§ Exercise details: Find the lines below that include the word "orthorhombic" and report how many there are, with no other text.

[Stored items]
* * * * * * * * *

Estimates, from a fitted model

For each compound: ML-estimated Young's modulus [GPa]; ML-estimated formation enthalpy [eV/atom]; ML-estimated room-temperature thermal conductivity [W/(m K)]; ML-estimated highest Raman-active frequency [cm⁻¹]; ML-estimated shear modulus [gigapascals]
Er0.8Dy0.2: 68 -0.09 9.0 130 27.3
MoV2: 153 -0.10 49.4 320 57
Er0.2668Pr0.4002Yb0.667Lu0.667Si2O7: 182 -3.53 3.65 1100 66
CdBe3Ti4O12 (Im-3, No. 204): 263 -3.01 3.35 890 102
HfTaN2 (Fm-3m, No. 225): 409 -1.53 27.2 550 165
Sc2CoSi2: 203 -0.87 6.4 410 80
Hf2Mg3Ni3Sn5: 127 -0.41 16.0 290 49.6
MgGe2O5: 225 -2.30 7.3 880 83
ZrSe12 (Fm-3m, No. 225): 26.8 -0.32 0.78 300 10.5
Cu2Ga0.08Ge0.92Se3: 55 -0.31 1.57 290 21.8
Y0.8Sm0.2: 54 -0.05 9.3 140 21.6
CuSn2: 81 -0.05 41.3 170 28.1
Cu2Ga0.15Ge0.85Se3: 57 -0.32 1.60 290 22.3
Er0.4669Eu0.2001Yb0.667Lu0.667Si2O7: 184 -3.52 4.07 1100 66
CuN: 74 0.50 14.0 880 28.7
Fe3S0.55C0.45: 175 -0.10 6.1 620 65
CoFeSb: 154 -0.09 18.2 260 59
Fe3.8Sn0.2N0.86 (I4/mcm): 141 -0.05 8.9 580 51
HfCd0.08Ge1.92: 179 -0.55 10.2 240 71
Ca11.2Mn6Ni4.8O7 (Fm-3m, No. 225): 101 -1.51 4.76 420 39.7
Ta0.4V0.6C (Fm-3m, No. 225): 489 -0.62 26.6 720 214
MgCuTe2: 37.1 -0.53 7.7 250 13.7
Ta2.64Ti5.36O0.02: 75 -0.03 12.1 290 28.2
Sb2S5 (antimony pentasulfide): 31.0 -0.21 1.70 430 13.3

Learned estimates of DFT results for known or invented materials:

Ca3Co8W6 in Fmmm by ML-r²SCAN -> electrical resistivity at 300 K 78 uOhm cm
tetragonal Ca2BiSb2 in No. 127 by ML-r²SCAN -> electrical resistivity at 300 K 75 uOhm cm
Ga2Si6B4Ru9 in R3m by ML-r²SCAN -> electrical resistivity at 300 K 44.6 uOhm cm
monoclinic TaCr3Au10 in No. 8 by ML-GGA-PBEsol -> electrical resistivity at 300 K 39.8 uOhm cm
CdRe4O12 in Im-3m by ML-r²SCAN -> electrical resistivity at 300 K 8.5 uOhm cm
cubic Zr3Hg in No. 223 by ML-r²SCAN -> electrical resistivity at 300 K 29.5 uOhm cm
monoclinic Cr3CoTe3S in No. 12 by ML-r²SCAN -> electrical resistivity at 300 K 117 uOhm cm
orthorhombic PrCo6Sn2Pt5 in No. 65 by ML-r²SCAN -> electrical resistivity at 300 K 25.9 uOhm cm
orthorhombic Sc24InAu7N16 in No. 71 by ML-r²SCAN -> electrical resistivity at 300 K 45.6 uOhm cm
orthorhombic Ti3Te in No. 63 by ML-r²SCAN -> electrical resistivity at 300 K 109 uOhm cm
rhombohedral Cr5Fe4CoGe5 in No. 166 by ML-r²SCAN -> electrical resistivity at 300 K 90 uOhm cm
hexagonal Hf2Pd in No. 187 by ML-PBEsol+SOC -> electrical resistivity at 300 K 59 uOhm cm
tetragonal VNi12In3 in No. 123 by ML-r²SCAN -> electrical resistivity at 300 K 32.3 uOhm cm
orthorhombic CaCu2Ge in No. 63 by ML-GGA-PBEsol -> electrical resistivity at 300 K 17.6 uOhm cm
cubic SrYMn4In6Pt4 in No. 216 by ML-r²SCAN -> electrical resistivity at 300 K 54 uOhm cm
monoclinic CrCo5PtRh2 in No. 14 by ML-r²SCAN -> electrical resistivity at 300 K 18.1 uOhm cm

| Crystal | Space group | Case | Theory | Nitrogen adsorption energy calculated with the r²SCAN functional [eV] |
|---|---|---|---|---|
| CaIn<sub>2</sub> | P6<sub>3</sub>/mmc | (10-12)-oriented surface | ML-r2SCAN | 0.11 |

* Al4CuB3Rh6W3 [P4/mmm, No. 123]: ML-r²SCAN predicted band gap 0.00 eV
* Y6Os6AuIn16 [P-3m1, No. 164]: ML-r²SCAN predicted band gap 0.00 eV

* * * * * * * * *

§ Task solution: 4